• _Problem to solve_
In the listing that follows, the lines starting at the one containing "ML-r²SCAN run on MgIn5Co4Ge2Pd8" and ending at the one containing "ML-r²SCAN+rVV10 run on Ba8AuN2" are to be returned exactly, both boundary lines included, and no others.

• _Information_
# Approximate values from a learned model for known or invented materials

ML-r²SCAN+rVV10 run on tetragonal GeSeS₃ (I4̄2m) finished: Poisson's coefficient ν = 0.266
ML-r²SCAN run on MgIn5Co4Ge2Pd8 (P-31m) finished: Poisson's coefficient ν = 0.358
ML-r²SCAN run on cubic GaSn (Pm3̄m) finished: Poisson's coefficient ν = 0.424
ML-r²SCAN run on rhombohedral MgZnNi₂Ge₄Pd₂ (R3̄m) finished: Poisson's coefficient ν = 0.374
ML-r²SCAN run on tetragonal Zn₁₂VNb₂ (P4/mbm) finished: Poisson's coefficient ν = 0.274
ML-r²SCAN run on tetragonal Rh₄NiCa₂As₃ (P4̄m2) finished: Poisson's coefficient ν = 0.356
ML-r²SCAN run on orthorhombic In₅Fe (Cmmm) finished: Poisson's coefficient ν = 0.367
ML-r²SCAN+rVV10 run on Ba8AuN2 (C2/m) finished: Poisson's coefficient ν = 0.304
ML-r²SCAN run on orthorhombic Rh₇PtAg₈Ba₄₈ (Pmma) finished: Poisson's coefficient ν = 0.271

• _Solution to the problem_
ML-r²SCAN run on MgIn5Co4Ge2Pd8 (P-31m) finished: Poisson's coefficient ν = 0.358
ML-r²SCAN run on cubic GaSn (Pm3̄m) finished: Poisson's coefficient ν = 0.424
ML-r²SCAN run on rhombohedral MgZnNi₂Ge₄Pd₂ (R3̄m) finished: Poisson's coefficient ν = 0.374
ML-r²SCAN run on tetragonal Zn₁₂VNb₂ (P4/mbm) finished: Poisson's coefficient ν = 0.274
ML-r²SCAN run on tetragonal Rh₄NiCa₂As₃ (P4̄m2) finished: Poisson's coefficient ν = 0.356
ML-r²SCAN run on orthorhombic In₅Fe (Cmmm) finished: Poisson's coefficient ν = 0.367
ML-r²SCAN+rVV10 run on Ba8AuN2 (C2/m) finished: Poisson's coefficient ν = 0.304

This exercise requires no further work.